◆ TASK TO CARRY OUT: Write only the number of lines in the records beneath that hold "taken".

[[ RECORD EXCERPTS, beginning ]]

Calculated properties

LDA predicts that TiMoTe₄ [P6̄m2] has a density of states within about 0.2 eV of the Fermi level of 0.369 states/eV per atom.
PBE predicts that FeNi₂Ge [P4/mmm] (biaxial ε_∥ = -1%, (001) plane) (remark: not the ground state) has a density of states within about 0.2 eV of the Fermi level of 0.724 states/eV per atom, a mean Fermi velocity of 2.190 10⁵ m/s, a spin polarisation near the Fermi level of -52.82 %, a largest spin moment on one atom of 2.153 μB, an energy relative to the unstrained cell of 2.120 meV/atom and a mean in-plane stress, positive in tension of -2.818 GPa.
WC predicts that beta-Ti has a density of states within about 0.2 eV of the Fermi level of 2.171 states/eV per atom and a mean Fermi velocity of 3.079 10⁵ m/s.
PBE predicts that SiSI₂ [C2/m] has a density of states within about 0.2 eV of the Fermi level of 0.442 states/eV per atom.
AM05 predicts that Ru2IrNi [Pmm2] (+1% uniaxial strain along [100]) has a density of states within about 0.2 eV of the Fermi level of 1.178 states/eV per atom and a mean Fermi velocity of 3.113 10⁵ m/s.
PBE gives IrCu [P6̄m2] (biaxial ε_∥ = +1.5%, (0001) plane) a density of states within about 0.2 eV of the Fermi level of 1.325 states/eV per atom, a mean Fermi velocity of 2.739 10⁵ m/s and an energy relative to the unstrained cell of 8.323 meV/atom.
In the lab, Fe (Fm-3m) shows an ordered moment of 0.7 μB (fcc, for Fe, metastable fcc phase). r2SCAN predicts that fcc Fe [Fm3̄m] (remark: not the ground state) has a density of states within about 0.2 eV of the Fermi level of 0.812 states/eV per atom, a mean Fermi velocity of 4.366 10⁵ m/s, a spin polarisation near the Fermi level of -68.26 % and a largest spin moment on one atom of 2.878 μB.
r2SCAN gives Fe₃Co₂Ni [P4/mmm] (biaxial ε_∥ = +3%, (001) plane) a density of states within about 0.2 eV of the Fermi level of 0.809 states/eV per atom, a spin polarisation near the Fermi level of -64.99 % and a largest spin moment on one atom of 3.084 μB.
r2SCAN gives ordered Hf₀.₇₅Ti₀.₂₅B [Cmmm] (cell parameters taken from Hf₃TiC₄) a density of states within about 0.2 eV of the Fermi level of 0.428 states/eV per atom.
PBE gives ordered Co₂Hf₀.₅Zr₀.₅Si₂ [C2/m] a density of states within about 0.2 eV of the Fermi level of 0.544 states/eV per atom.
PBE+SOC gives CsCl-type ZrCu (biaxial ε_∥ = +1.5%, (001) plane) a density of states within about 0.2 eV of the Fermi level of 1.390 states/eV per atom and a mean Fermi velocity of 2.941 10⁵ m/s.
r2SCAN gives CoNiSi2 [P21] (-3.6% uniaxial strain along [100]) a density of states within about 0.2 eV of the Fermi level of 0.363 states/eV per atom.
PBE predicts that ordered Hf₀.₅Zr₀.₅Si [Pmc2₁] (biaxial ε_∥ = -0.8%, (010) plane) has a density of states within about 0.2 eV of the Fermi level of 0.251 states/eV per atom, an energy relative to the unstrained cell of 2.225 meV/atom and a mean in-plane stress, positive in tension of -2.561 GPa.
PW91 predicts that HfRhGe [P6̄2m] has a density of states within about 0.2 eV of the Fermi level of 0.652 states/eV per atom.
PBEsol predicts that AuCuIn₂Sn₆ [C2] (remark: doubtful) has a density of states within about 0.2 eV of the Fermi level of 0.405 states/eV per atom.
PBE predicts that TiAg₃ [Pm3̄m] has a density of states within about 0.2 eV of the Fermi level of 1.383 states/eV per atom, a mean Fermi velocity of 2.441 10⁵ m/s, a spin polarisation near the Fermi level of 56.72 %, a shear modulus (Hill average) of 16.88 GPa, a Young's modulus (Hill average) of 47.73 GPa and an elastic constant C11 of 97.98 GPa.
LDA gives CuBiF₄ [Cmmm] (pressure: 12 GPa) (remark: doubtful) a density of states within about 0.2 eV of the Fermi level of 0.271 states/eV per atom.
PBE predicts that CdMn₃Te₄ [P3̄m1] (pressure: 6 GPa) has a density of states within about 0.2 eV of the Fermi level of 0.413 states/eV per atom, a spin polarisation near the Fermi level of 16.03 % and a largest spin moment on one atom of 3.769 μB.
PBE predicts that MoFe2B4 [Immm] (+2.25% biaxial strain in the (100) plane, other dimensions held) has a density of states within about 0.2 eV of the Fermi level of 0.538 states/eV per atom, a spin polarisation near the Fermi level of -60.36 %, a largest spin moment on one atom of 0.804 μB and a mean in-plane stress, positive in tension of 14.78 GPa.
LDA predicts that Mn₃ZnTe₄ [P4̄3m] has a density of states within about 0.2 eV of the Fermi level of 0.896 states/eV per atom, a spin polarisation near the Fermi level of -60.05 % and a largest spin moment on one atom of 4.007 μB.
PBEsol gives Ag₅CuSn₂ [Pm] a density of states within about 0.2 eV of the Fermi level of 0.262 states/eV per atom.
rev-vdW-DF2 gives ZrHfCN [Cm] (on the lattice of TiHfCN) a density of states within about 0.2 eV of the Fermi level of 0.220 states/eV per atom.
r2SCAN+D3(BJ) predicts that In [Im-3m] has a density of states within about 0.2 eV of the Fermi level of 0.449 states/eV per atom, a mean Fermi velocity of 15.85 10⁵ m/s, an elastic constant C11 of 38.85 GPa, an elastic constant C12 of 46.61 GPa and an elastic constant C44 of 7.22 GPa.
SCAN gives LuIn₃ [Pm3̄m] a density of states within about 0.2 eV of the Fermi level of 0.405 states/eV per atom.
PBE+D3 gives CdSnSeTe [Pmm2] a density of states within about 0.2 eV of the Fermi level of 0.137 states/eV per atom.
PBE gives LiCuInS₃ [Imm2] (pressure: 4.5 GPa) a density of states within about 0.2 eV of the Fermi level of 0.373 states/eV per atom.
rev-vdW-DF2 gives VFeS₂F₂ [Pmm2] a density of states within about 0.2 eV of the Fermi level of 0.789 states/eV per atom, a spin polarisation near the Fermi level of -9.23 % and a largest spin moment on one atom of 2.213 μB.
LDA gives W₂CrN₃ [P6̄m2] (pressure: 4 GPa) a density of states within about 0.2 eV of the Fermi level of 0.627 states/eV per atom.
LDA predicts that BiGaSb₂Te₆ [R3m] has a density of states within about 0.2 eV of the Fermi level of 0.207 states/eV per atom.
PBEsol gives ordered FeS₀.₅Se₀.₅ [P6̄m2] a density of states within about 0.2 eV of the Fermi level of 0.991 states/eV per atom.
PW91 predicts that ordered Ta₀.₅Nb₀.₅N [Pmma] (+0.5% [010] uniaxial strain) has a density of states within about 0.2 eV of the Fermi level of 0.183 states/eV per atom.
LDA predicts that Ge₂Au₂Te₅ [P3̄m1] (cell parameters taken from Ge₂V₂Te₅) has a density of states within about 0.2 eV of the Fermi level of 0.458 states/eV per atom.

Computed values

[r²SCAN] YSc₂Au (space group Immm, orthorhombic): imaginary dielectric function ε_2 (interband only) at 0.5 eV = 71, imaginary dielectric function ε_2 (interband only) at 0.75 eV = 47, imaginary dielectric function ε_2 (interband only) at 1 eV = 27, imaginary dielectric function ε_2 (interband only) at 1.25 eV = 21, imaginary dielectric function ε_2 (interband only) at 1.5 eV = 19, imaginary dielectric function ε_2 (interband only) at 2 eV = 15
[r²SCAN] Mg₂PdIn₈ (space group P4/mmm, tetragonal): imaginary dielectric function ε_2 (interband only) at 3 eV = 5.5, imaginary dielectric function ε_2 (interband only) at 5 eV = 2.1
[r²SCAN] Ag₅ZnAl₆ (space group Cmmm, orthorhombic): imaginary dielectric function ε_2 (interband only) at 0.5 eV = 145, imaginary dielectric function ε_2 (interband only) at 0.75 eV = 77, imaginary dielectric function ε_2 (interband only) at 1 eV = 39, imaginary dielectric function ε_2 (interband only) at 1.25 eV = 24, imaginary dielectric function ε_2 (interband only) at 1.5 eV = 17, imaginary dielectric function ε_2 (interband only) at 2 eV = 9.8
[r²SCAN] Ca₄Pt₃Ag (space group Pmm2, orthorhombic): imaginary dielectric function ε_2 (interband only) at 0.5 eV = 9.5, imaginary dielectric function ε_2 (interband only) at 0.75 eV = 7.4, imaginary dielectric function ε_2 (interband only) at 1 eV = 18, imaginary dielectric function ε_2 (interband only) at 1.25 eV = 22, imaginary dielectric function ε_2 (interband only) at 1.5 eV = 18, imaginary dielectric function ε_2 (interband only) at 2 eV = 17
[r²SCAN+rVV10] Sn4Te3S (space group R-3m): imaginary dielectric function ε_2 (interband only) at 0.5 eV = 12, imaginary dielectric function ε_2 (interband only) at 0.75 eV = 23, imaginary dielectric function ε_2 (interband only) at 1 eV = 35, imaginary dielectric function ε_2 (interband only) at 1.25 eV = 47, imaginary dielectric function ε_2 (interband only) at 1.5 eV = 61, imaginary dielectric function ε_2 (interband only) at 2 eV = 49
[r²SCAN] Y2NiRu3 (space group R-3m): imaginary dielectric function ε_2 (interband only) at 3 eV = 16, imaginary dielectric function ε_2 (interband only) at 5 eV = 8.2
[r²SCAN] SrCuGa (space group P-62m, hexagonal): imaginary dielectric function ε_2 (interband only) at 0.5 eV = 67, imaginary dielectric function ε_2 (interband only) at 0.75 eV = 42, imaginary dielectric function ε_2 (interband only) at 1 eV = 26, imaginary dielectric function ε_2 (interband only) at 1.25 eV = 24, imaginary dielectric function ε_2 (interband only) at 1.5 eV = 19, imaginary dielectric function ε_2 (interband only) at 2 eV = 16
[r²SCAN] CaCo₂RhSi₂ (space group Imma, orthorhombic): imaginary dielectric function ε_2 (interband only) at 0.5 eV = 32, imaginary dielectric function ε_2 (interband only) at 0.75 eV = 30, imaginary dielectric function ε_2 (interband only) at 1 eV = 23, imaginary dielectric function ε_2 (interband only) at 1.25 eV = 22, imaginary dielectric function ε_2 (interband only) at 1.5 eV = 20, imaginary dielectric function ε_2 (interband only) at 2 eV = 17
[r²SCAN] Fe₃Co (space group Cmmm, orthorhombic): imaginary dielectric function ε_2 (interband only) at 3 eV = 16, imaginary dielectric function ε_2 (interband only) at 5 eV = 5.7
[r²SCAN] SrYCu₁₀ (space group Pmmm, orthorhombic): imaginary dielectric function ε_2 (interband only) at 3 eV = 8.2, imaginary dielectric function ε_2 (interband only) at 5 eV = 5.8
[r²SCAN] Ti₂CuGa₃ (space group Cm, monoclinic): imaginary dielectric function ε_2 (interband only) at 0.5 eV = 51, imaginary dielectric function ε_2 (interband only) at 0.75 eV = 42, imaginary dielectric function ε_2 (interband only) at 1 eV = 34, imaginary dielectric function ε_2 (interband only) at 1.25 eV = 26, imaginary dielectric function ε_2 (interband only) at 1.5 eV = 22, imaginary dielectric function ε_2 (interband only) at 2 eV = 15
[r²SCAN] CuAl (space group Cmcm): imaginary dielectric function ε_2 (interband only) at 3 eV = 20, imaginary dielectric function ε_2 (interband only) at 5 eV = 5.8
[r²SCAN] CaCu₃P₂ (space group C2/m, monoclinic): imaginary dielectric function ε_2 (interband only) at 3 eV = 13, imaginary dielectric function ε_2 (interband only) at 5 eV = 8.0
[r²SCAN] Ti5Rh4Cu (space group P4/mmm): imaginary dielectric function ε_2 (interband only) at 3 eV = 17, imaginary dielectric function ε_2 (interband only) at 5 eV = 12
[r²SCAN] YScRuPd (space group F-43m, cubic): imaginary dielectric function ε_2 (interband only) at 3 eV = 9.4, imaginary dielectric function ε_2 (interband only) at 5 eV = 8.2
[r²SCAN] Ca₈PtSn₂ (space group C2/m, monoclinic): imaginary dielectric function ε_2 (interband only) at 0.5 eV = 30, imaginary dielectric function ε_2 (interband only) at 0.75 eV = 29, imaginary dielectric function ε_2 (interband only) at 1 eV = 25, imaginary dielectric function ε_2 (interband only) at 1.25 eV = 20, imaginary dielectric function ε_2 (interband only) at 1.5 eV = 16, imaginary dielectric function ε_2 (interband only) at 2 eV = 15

[[ RECORD EXCERPTS, end ]]

◆ FINISHED TASK: 2